§ **How to complete this task**:
The response should consist of the records that follow, repeated exactly.

★ ★ ★ ★ ★

HSE06 gives SrPbZr3O8 (Cm) an average bond length from Sr to its 6 closest atoms of 2.562 Å and an average bond length from Pb to its 6 closest atoms of 2.638 Å.
HSE06 predicts that Sr6SSe3Te2 (C2/m) has an average bond length from Sr to its 6 closest atoms of 3.192 Å.
r2SCAN predicts that SrCaNi4F12 (C2/m) has an average bond length from Sr to its 6 closest atoms of 2.398 Å and an average bond length from Ca to its 6 closest atoms of 2.319 Å.
HSE06 predicts that BaSrZn2O4 (Amm2) has an average bond length from Sr to its 6 closest atoms of 2.624 Å.
PBEsol predicts that BaSrCd2Sb2Br2 (P2/m) has an average bond length from Sr to its 6 closest atoms of 3.206 Å and an average bond length from Ba to its 6 closest atoms of 3.316 Å.
r2SCAN gives Ba3Sr3ZrO8 (C2/m) an average bond length from Sr to its 6 closest atoms of 2.630 Å and an average bond length from Ba to its 6 closest atoms of 2.671 Å.
r2SCAN predicts that CdSr3CaO5 (Cm) has an average bond length from Sr to its 6 closest atoms of 2.536 Å and an average bond length from Ca to its 6 closest atoms of 2.448 Å.
r2SCAN gives CdSr2Ca2O5 (Cm) an average bond length from Sr to its 6 closest atoms of 2.519 Å and an average bond length from Ca to its 6 closest atoms of 2.430 Å.
r2SCAN gives SrMgHfZrSb4 (P-1) an average bond length from Sr to its 6 closest atoms of 3.200 Å.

★ ★ ★ ★ ★

§ **Task answer**:
HSE06 gives SrPbZr3O8 (Cm) an average bond length from Sr to its 6 closest atoms of 2.562 Å and an average bond length from Pb to its 6 closest atoms of 2.638 Å.
HSE06 predicts that Sr6SSe3Te2 (C2/m) has an average bond length from Sr to its 6 closest atoms of 3.192 Å.
r2SCAN predicts that SrCaNi4F12 (C2/m) has an average bond length from Sr to its 6 closest atoms of 2.398 Å and an average bond length from Ca to its 6 closest atoms of 2.319 Å.
HSE06 predicts that BaSrZn2O4 (Amm2) has an average bond length from Sr to its 6 closest atoms of 2.624 Å.
PBEsol predicts that BaSrCd2Sb2Br2 (P2/m) has an average bond length from Sr to its 6 closest atoms of 3.206 Å and an average bond length from Ba to its 6 closest atoms of 3.316 Å.
r2SCAN gives Ba3Sr3ZrO8 (C2/m) an average bond length from Sr to its 6 closest atoms of 2.630 Å and an average bond length from Ba to its 6 closest atoms of 2.671 Å.
r2SCAN predicts that CdSr3CaO5 (Cm) has an average bond length from Sr to its 6 closest atoms of 2.536 Å and an average bond length from Ca to its 6 closest atoms of 2.448 Å.
r2SCAN gives CdSr2Ca2O5 (Cm) an average bond length from Sr to its 6 closest atoms of 2.519 Å and an average bond length from Ca to its 6 closest atoms of 2.430 Å.
r2SCAN gives SrMgHfZrSb4 (P-1) an average bond length from Sr to its 6 closest atoms of 3.200 Å.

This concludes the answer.